→ What needs to be done
Lines with "relaxed" in them are to be located in the listing below and copied.

→ Input data
<<<<

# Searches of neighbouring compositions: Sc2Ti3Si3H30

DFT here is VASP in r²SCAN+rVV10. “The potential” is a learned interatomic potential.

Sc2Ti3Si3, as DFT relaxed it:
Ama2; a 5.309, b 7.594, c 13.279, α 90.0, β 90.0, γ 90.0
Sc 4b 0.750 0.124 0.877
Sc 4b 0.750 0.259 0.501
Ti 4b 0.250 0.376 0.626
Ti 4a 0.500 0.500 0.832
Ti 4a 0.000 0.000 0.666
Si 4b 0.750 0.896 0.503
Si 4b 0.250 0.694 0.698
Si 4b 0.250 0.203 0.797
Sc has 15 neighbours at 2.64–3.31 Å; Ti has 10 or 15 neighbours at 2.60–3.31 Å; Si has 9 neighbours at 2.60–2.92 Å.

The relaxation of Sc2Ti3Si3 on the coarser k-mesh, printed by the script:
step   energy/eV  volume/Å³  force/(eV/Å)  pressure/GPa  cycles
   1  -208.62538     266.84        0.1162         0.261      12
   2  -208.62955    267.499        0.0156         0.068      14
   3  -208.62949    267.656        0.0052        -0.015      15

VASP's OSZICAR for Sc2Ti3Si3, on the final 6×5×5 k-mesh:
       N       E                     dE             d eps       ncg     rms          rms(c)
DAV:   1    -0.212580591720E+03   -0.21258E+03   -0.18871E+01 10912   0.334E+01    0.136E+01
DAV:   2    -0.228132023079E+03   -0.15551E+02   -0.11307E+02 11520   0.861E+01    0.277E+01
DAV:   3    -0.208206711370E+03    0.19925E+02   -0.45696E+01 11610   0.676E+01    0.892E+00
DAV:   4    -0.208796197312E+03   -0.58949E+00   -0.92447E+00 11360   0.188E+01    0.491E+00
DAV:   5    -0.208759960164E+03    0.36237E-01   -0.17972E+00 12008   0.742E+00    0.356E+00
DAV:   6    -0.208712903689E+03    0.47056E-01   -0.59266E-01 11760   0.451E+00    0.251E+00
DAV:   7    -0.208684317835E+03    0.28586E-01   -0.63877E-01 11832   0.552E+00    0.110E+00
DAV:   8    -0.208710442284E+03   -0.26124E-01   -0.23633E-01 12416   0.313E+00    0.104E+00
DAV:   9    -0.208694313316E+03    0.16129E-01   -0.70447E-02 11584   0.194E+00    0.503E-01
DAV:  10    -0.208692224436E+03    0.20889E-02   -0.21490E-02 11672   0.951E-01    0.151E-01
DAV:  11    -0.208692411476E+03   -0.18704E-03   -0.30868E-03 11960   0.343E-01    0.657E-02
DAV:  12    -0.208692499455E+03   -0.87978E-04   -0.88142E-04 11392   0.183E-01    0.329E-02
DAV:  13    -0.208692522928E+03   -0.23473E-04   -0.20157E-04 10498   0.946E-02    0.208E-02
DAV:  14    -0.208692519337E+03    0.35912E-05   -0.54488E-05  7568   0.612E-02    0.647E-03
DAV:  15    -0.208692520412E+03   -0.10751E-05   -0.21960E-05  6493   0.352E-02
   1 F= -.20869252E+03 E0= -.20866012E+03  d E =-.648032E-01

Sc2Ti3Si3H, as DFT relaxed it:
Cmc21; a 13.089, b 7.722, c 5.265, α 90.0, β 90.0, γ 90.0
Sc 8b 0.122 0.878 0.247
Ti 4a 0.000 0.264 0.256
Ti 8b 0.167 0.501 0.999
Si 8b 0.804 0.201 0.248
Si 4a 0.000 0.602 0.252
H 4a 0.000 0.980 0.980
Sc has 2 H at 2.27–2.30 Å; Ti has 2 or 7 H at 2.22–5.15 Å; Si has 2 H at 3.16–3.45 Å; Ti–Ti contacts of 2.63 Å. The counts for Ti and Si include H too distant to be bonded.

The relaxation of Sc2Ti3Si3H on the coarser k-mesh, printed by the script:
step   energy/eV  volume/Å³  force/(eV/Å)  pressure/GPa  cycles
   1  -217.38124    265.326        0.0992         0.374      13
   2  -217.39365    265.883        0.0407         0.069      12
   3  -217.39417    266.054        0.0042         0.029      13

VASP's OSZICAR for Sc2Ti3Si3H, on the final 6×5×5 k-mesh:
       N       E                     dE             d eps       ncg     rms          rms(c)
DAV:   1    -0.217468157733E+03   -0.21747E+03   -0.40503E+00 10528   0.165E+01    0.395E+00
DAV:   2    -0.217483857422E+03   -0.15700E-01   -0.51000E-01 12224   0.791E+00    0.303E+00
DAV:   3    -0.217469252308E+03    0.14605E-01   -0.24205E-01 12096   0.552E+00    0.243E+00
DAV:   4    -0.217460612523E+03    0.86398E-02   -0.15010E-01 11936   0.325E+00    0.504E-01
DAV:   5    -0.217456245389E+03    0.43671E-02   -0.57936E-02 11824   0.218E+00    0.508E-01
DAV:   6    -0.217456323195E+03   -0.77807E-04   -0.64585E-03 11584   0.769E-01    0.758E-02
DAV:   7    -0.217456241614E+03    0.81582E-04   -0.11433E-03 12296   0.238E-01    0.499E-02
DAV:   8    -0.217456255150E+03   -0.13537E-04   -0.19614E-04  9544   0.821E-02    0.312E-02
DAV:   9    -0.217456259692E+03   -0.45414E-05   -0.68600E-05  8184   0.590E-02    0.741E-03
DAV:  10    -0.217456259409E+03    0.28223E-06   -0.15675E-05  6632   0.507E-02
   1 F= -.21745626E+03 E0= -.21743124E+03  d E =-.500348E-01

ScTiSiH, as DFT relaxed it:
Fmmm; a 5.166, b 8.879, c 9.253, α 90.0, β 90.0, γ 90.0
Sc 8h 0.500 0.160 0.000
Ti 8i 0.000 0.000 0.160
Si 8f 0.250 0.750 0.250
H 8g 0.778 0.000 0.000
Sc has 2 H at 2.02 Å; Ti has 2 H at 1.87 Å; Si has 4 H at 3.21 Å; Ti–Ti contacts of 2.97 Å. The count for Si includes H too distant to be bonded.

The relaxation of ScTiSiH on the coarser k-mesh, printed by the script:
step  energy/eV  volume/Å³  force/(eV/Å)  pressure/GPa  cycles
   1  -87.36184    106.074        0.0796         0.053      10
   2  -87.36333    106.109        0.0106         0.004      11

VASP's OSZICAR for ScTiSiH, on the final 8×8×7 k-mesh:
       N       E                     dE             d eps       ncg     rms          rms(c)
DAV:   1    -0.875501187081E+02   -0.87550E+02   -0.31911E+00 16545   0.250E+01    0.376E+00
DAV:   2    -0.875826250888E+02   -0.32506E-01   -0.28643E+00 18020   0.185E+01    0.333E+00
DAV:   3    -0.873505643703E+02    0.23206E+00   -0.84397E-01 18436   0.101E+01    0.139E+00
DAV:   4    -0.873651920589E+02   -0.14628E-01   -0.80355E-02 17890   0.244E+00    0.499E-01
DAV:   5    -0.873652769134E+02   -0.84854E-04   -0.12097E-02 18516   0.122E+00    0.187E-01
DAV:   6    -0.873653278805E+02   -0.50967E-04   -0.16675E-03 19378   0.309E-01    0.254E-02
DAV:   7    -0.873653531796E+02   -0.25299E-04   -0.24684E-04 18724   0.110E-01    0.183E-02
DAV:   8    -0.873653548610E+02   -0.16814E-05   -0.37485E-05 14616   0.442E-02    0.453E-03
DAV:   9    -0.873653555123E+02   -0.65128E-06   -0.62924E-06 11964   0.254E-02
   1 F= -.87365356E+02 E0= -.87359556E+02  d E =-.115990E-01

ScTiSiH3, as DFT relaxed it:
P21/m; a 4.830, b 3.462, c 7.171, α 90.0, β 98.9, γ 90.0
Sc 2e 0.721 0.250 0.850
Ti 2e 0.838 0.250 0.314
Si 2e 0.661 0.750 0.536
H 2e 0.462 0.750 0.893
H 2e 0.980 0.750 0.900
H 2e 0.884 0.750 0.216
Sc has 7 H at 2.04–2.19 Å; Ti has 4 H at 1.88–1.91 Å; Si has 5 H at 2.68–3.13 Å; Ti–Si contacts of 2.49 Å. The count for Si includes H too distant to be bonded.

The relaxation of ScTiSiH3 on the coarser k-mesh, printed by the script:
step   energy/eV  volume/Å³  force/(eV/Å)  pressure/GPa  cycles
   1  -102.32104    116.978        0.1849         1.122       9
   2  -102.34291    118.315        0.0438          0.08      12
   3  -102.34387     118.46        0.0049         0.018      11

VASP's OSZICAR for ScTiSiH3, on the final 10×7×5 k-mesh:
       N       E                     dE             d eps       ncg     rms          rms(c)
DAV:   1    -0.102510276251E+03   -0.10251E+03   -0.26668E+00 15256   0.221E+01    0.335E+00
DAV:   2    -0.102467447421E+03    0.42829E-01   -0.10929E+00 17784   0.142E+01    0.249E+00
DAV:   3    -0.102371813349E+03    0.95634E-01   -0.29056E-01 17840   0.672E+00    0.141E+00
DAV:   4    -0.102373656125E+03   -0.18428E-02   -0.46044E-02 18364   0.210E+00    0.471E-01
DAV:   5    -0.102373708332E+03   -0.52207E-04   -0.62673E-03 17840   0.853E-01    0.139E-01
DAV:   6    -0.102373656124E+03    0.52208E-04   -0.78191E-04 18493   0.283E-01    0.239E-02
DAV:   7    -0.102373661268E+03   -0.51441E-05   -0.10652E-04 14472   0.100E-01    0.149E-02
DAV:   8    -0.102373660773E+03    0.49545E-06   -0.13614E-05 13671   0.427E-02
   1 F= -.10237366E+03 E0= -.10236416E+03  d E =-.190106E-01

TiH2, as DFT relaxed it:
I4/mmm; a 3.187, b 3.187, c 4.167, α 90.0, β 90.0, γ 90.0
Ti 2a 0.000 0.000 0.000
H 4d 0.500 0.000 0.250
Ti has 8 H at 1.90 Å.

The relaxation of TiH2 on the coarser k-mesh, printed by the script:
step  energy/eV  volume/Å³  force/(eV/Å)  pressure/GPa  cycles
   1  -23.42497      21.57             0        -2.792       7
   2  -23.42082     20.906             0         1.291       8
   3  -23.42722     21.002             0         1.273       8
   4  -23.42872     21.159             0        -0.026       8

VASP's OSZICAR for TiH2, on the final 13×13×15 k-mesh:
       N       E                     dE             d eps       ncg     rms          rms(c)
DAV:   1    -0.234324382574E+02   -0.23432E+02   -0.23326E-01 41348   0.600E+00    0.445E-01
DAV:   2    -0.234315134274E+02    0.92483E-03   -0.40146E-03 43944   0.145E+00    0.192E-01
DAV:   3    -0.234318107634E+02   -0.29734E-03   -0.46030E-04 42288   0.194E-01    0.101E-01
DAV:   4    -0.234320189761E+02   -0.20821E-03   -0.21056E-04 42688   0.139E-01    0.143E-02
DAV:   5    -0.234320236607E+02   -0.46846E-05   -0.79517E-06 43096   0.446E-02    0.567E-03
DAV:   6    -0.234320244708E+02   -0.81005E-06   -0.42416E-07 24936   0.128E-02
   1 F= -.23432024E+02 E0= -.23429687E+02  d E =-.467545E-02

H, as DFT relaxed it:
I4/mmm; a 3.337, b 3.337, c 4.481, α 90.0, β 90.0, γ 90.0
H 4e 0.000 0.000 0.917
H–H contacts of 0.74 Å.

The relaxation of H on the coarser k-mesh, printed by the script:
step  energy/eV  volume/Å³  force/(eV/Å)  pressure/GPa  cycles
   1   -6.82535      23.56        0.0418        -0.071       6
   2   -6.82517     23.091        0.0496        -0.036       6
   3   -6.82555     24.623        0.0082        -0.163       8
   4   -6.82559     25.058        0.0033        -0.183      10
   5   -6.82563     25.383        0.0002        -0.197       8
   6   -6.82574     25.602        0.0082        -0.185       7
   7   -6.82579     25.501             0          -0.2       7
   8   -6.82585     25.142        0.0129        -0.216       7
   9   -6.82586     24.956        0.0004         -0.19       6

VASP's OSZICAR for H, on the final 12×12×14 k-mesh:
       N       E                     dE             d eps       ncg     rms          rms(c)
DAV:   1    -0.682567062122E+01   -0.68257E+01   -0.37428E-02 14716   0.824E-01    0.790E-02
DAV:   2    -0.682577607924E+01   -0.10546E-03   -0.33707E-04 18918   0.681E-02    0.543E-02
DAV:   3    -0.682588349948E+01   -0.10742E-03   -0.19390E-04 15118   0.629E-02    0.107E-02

>>>>

→ Expected answer
Sc2Ti3Si3, as DFT relaxed it:
Sc2Ti3Si3H, as DFT relaxed it:
ScTiSiH, as DFT relaxed it:
ScTiSiH3, as DFT relaxed it:
TiH2, as DFT relaxed it:
H, as DFT relaxed it:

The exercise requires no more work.